- [The problem] When you reach the line containing "Within r2SCAN+rVV10, La$_4$IrTeSe$_2$" in the data below, begin returning lines exactly as written, and stop once the line containing "Mg$_2$ZnSi in No." has been returned.
- Opening Delimiter -
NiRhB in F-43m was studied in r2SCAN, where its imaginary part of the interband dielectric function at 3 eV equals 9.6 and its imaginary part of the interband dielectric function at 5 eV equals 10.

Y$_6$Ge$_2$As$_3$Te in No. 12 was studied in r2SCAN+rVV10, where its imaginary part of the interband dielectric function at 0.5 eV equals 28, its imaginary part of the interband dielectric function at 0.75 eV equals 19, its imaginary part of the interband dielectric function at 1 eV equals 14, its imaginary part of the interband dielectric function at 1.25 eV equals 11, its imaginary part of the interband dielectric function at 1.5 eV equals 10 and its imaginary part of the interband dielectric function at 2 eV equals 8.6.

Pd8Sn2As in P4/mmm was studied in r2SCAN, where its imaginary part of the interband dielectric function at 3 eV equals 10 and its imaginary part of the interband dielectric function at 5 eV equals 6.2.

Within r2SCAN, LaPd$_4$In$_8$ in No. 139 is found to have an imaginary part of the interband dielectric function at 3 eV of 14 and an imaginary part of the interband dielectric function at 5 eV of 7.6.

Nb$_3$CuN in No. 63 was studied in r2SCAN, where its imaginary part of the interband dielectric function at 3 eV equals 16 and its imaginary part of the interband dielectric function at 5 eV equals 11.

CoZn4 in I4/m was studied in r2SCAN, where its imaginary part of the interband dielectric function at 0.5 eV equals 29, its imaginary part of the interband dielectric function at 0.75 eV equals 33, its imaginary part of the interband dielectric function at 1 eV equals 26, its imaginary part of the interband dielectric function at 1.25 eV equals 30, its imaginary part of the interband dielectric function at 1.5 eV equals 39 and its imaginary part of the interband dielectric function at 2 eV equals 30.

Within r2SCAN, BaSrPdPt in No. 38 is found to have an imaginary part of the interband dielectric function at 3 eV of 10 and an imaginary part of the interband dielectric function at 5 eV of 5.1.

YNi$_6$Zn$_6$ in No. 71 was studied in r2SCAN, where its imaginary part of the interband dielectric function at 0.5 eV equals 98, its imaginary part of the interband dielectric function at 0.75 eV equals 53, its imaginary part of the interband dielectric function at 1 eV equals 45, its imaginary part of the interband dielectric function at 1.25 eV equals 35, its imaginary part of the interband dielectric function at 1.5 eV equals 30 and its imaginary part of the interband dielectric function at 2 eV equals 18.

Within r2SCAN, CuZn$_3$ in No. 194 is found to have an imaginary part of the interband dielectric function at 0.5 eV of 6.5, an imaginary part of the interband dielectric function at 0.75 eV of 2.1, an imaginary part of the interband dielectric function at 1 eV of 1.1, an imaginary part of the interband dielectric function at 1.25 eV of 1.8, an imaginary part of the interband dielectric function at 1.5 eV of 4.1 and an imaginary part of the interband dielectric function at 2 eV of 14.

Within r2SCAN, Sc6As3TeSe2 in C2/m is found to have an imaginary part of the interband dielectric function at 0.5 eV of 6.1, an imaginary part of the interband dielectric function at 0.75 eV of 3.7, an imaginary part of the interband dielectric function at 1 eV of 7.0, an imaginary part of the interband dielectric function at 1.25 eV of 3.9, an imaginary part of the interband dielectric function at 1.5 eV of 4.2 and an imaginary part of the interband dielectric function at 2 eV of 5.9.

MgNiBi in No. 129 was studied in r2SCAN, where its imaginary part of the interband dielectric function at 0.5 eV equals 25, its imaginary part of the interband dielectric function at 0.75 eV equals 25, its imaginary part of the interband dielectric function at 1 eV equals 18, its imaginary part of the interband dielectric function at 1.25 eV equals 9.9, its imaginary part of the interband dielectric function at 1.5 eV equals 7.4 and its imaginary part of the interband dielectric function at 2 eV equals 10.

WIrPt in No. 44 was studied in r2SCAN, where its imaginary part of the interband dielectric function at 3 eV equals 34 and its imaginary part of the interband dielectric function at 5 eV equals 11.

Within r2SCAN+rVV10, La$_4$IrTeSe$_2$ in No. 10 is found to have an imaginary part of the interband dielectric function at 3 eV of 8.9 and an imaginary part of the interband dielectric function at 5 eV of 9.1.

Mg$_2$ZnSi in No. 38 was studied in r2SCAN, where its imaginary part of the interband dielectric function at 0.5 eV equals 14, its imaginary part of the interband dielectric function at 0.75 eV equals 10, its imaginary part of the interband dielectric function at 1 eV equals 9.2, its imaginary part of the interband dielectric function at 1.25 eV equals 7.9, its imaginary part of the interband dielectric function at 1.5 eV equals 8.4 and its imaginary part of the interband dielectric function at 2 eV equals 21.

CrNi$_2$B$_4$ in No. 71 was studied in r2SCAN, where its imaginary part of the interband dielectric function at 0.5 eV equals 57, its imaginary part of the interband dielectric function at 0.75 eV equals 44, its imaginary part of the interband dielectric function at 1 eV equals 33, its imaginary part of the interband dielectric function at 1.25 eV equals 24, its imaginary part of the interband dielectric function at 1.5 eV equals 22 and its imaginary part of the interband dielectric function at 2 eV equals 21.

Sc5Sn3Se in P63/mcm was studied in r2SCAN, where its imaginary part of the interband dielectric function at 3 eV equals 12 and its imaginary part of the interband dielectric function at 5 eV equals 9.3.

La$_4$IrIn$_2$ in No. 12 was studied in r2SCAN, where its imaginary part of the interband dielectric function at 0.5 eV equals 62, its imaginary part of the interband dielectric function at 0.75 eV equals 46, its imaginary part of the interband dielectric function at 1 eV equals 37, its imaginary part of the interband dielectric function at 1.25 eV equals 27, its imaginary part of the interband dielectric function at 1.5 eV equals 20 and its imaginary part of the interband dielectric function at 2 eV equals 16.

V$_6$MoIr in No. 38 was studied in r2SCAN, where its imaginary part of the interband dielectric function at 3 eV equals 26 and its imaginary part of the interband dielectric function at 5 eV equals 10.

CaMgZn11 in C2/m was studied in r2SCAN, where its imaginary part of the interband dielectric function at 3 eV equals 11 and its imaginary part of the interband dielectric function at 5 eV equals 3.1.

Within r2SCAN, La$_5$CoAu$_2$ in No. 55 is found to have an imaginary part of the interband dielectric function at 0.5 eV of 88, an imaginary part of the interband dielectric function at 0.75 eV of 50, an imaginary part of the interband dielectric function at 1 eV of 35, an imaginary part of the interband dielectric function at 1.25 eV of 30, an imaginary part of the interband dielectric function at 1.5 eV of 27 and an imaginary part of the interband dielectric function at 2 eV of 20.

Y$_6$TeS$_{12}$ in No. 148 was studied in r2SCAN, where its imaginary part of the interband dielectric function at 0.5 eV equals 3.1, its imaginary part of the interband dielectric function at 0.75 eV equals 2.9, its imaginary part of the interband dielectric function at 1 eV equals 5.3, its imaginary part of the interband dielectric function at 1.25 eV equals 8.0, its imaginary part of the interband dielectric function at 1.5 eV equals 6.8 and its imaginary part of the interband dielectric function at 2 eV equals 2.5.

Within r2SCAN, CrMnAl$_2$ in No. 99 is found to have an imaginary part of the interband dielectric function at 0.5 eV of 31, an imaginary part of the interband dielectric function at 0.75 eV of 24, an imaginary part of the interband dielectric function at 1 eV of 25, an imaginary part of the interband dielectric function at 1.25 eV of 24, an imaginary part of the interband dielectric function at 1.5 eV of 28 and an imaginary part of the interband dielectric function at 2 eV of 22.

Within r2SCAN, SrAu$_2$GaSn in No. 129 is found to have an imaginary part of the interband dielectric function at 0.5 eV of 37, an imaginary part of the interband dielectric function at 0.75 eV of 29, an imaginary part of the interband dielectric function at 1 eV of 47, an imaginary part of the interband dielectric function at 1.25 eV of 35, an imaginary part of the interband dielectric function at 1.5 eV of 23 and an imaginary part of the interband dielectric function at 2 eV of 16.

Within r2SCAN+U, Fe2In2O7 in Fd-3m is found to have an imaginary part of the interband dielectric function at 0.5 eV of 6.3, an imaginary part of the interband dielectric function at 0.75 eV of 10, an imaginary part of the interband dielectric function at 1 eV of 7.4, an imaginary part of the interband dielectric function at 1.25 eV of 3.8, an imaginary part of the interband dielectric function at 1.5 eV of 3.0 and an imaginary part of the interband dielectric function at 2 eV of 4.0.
- Closing Delimiter -
- [Answer section]
Within r2SCAN+rVV10, La$_4$IrTeSe$_2$ in No. 10 is found to have an imaginary part of the interband dielectric function at 3 eV of 8.9 and an imaginary part of the interband dielectric function at 5 eV of 9.1.

Mg$_2$ZnSi in No. 38 was studied in r2SCAN, where its imaginary part of the interband dielectric function at 0.5 eV equals 14, its imaginary part of the interband dielectric function at 0.75 eV equals 10, its imaginary part of the interband dielectric function at 1 eV equals 9.2, its imaginary part of the interband dielectric function at 1.25 eV equals 7.9, its imaginary part of the interband dielectric function at 1.5 eV equals 8.4 and its imaginary part of the interband dielectric function at 2 eV equals 21.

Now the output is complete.